→ WHAT THE TASK ASKS: Take from the listing each line that has the string "PBEsol".

::: RECORDED INFORMATION

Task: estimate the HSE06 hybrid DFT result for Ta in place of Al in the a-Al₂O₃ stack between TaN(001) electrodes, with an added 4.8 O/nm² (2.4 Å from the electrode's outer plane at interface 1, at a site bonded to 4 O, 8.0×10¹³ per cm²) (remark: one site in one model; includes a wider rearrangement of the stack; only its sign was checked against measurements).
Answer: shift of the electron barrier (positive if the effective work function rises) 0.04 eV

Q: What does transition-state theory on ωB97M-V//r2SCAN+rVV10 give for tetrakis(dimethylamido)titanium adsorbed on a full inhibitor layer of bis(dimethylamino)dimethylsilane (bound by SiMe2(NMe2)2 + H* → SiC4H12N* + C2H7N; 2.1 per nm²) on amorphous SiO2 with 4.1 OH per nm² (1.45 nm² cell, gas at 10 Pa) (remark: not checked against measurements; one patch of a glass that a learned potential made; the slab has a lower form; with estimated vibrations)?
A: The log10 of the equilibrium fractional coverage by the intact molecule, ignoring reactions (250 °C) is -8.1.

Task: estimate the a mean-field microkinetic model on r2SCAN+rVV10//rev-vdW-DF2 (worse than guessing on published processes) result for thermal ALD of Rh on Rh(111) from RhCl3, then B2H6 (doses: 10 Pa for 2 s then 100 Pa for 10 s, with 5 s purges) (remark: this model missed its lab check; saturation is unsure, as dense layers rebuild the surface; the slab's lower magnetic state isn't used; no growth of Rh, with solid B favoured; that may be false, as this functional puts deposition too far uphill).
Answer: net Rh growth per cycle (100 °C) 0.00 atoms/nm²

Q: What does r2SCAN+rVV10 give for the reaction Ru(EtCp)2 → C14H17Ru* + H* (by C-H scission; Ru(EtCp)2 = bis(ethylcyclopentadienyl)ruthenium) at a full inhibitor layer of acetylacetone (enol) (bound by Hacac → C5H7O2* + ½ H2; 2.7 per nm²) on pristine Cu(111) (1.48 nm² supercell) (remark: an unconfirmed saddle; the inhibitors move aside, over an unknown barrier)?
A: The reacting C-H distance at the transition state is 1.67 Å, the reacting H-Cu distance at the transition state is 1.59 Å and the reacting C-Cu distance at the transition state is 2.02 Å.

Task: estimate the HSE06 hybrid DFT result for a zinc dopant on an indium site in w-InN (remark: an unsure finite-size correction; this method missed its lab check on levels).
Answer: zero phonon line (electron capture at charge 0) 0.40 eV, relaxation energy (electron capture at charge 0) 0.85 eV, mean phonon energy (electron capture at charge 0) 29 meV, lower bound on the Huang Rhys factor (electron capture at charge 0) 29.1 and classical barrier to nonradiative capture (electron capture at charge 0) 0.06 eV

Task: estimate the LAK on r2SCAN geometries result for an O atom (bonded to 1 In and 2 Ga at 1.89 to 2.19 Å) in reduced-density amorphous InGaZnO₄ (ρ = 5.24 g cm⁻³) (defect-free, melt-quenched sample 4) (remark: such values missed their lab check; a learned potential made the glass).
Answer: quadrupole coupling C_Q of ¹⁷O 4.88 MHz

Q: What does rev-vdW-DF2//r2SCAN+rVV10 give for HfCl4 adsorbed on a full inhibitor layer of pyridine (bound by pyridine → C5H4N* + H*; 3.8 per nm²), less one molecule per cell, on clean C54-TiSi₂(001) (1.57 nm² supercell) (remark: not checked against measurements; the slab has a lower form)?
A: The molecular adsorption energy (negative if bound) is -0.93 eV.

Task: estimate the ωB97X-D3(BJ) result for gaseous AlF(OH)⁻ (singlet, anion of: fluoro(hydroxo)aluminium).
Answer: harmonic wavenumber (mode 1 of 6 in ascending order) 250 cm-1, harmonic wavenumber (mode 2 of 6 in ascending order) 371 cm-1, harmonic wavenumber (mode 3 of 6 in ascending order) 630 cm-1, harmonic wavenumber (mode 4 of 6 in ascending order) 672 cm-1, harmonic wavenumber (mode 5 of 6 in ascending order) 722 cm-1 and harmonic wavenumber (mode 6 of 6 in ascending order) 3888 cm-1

::::::
::: RECORDED INFORMATION

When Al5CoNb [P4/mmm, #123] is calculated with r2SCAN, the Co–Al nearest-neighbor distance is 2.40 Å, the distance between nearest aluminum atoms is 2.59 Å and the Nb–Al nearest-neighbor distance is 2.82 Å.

::::::
::: RECORDED INFORMATION

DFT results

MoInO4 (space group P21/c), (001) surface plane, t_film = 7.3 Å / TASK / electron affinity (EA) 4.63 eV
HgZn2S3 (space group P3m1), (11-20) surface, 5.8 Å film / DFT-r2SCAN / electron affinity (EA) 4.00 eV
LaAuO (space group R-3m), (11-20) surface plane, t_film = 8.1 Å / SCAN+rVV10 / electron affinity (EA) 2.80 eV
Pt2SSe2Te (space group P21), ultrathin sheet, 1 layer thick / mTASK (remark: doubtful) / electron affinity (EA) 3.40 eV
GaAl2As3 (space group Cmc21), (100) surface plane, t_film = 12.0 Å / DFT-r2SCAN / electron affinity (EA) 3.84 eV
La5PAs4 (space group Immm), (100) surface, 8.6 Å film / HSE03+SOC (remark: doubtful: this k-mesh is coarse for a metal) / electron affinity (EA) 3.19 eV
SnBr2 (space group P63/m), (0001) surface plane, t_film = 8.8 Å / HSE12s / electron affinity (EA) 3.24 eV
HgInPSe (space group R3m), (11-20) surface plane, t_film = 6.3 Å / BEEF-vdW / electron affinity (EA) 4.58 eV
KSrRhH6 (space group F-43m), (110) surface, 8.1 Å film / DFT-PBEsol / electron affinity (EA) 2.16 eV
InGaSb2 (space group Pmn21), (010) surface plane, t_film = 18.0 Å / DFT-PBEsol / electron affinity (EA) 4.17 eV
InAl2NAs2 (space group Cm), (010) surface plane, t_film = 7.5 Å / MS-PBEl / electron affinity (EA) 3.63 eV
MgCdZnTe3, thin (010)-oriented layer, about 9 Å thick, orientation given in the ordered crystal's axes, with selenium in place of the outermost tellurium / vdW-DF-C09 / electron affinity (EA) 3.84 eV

::::::

→ RESPONSE TO THE EXERCISE:
KSrRhH6 (space group F-43m), (110) surface, 8.1 Å film / DFT-PBEsol / electron affinity (EA) 2.16 eV
InGaSb2 (space group Pmn21), (010) surface plane, t_film = 18.0 Å / DFT-PBEsol / electron affinity (EA) 4.17 eV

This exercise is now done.